- _Task instructions_: Nothing but the lines from the one with "We ran ML-r²SCAN on" down to the one with "SrH₂O₂ -2.01 337 12.0" should be returned, exactly and with both ends included, from the material below.

- _Records to use_:
{"formula": "K3As", "sg": "#185", "case": "C substitutional on As (CAs)", "xc": "ML-r2SCAN with HSE06 band edges", "remark": "further charges may be stable", "acceptor ionization energy (0/-1) [eV]": 1.25}
{"formula": "junction between β-Al1.5In0.25Ga0.25O3 and β-Al1.25In0.25Ga0.5O3 on β-Ga2O3(001)", "xc": "an ML model of a dielectric-dependent hybrid + spin-orbit coupling", "remark": "this method failed a lab check", "conduction band lineup (second layer measured from the first layer) [eV]": -0.21}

# Predictions of a model fitted to DFT for materials that may not exist (not calculations)

Ca₂PtInGaC₃ (No. 42) | ML-r²SCAN+rVV10 | ΔHf -0.30 eV/atom
Be₂Sn₂AsP₃ (No. 5) | ML-HSEsol | ΔHf -0.28 eV/atom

Output of a DFT surrogate for possibly hypothetical materials

We ran ML-r²SCAN on monoclinic TlSrB₃S₆ (Cc) and found that its electronic permittivity is 4.5.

Estimates, from a fitted model

Columns: ML-estimated formation enthalpy [eV per atom]; ML-estimated Debye temperature Θ_D [K]; ML-estimated volume per atom [Å³]
NbH₄ -0.04 446 7.0
SrH₂O₂ -2.01 337 12.0
Pd₅Sb₃ (space group P6₃/mcm, no. 193) -0.51 195 17.7
Pb₃Al₉Sm₄Ca₂₄ -0.38 250 32
HgTl₂As₂F₁₄ -2.09 153 15.8
Hg₂SeS₄ -0.16 161 25
GeCl₃ -1.03 144 29
NaGaAs2O7 -1.77 449 11.9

A fitted model's guesses for known or invented materials (not calculations):

I-42d CuInTe2(103) on Pm-3m BaMoO3(100) | ML-r2SCAN+rVV10 (remark: this method failed a lab check) | work of separation: 0.9 J/m²
GaN channel with an a-Ca₀.₆Hf₀.₄O₁.₄ dielectric | ML-r2SCAN with hybrid band edges (remark: a learned potential made the glass; this method failed a lab check) | electron barrier: 1.6 eV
Properties predicted by machine learning for materials that may not exist

We ran ML-r²SCAN+rVV10 on cubic Ba9Rh2 (space group Im-3) and found that its net moment is 0.02 μB per atom.
When monoclinic Ca2LaTaO6 (space group Pc) is calculated with ML-r²SCAN+rVV10, the net moment is 0.00 μB per atom.
When monoclinic Nd2TiVO6 (space group C2/m) is calculated with ML-r2SCAN meta-GGA (remark: 4f moments left out), the net moment is 0.00 μB per atom.
When orthorhombic AlSiCN (space group Pmc21) is calculated with ML-r2SCAN meta-GGA, the net moment is 0.00 μB per atom.
When Ba4MnFe3O8 (space group Pnnm) is calculated with ML-r²SCAN+U, the net moment is 0.00 μB per atom.
When ScSbO4 (space group I41/a) is calculated with ML-HSE06 hybrid DFT, the net moment is 0.00 μB per atom.
We ran ML-r2SCAN meta-GGA on orthorhombic ZnCoO4 (space group Cmm2) and found that its net moment is 0.00 μB per atom.
When tetragonal BaLiLa2O2 (space group P4/nmm) is calculated with ML-r2SCAN meta-GGA, the net moment is 0.00 μB per atom.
Estimates, from a fitted model

For each compound: ML-estimated Hill shear modulus [gigapascals]; ML-estimated Debye temperature [K]; ML-estimated Young's modulus E [GPa]
Ce10Ta2Sb: 20.5 150 53
HgAu2Cl8: 6.2 120 16.6
P63mc Sr4I6Se: 11.6 150 29.4
CaFeSnC2S8: 13.2 240 33.3
Y0.4Gd0.6: 22.6 190 56
Ti2InSbPt2: 60 300 157
Gd2Mn2O7: 100 530 247
PbLiF3: 30.6 290 74
As1.87CoP1.13: 104 470 241
SSi2: 28.7 410 69
Be2GeS4: 38.1 450 97
PTm: 66 350 156
P0.1Sb1.9Te3: 17.6 160 45.5
Sm2SrAl2S7: 31.2 310 78
CsCoCl0.9F2.1: 16.9 230 43.0
Ni0.7Co0.3Ti2O5: 75 600 206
According to ML-r2SCAN meta-GGA, Sn2AuMgCa [I-4m2, no. 119] has a reflectance (λ = 550 nm) of 48.9 %.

- _Solved exercise_:
We ran ML-r²SCAN on monoclinic TlSrB₃S₆ (Cc) and found that its electronic permittivity is 4.5.

Estimates, from a fitted model

Columns: ML-estimated formation enthalpy [eV per atom]; ML-estimated Debye temperature Θ_D [K]; ML-estimated volume per atom [Å³]
NbH₄ -0.04 446 7.0
SrH₂O₂ -2.01 337 12.0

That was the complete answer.